THE TASK:
For every line in the data below, check for the word "frequency", then state how many lines have it. Answer with the number only.

WORKING DATA:
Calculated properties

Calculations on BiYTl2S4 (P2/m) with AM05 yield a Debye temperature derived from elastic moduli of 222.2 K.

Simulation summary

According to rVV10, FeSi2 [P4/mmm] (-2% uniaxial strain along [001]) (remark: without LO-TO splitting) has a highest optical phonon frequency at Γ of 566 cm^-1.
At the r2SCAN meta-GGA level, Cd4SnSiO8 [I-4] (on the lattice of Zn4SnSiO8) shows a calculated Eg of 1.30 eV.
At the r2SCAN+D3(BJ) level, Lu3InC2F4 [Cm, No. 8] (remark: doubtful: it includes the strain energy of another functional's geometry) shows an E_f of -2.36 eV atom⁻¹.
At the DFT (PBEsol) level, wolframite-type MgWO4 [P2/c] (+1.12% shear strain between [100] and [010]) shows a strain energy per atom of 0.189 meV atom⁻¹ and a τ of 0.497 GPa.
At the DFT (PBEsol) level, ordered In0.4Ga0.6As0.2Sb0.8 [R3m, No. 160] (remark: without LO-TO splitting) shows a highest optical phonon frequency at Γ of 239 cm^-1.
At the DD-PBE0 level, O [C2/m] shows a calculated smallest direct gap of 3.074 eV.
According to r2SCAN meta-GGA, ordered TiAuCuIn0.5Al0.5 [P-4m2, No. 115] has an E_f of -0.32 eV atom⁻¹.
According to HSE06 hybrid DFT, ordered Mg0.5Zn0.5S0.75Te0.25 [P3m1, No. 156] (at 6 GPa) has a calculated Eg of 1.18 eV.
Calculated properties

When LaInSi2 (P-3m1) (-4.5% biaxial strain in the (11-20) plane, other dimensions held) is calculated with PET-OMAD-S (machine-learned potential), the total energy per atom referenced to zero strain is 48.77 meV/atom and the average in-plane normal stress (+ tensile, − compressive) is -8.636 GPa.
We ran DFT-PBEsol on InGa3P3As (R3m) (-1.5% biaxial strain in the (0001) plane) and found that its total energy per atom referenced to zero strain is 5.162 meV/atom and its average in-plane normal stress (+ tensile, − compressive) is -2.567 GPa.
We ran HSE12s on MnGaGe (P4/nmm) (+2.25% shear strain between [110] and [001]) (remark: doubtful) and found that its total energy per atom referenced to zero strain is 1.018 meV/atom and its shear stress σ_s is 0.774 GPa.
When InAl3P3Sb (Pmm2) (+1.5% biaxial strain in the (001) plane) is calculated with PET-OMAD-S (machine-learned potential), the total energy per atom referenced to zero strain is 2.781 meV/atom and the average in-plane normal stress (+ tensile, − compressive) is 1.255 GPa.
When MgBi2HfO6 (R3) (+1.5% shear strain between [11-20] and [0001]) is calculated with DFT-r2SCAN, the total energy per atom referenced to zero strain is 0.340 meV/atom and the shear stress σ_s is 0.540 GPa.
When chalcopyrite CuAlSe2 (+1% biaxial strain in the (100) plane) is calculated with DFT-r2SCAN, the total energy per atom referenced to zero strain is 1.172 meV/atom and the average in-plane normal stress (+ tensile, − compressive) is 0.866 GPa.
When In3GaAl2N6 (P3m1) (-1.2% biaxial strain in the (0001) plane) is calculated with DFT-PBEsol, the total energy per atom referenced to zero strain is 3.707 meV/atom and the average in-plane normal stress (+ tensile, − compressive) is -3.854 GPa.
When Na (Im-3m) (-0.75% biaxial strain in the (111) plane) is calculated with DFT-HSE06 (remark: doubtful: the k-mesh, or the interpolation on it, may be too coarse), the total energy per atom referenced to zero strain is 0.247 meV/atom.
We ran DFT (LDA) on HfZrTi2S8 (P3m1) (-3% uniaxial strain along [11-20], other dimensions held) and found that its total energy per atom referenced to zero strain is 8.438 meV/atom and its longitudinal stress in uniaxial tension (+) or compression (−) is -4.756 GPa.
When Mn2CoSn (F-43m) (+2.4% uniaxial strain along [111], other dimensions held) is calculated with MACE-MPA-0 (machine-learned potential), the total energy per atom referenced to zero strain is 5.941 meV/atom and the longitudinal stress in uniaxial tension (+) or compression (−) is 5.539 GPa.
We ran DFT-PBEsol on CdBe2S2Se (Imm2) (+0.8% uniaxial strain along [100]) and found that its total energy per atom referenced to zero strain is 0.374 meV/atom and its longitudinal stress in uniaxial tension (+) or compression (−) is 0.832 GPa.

WORKED SOLUTION:
2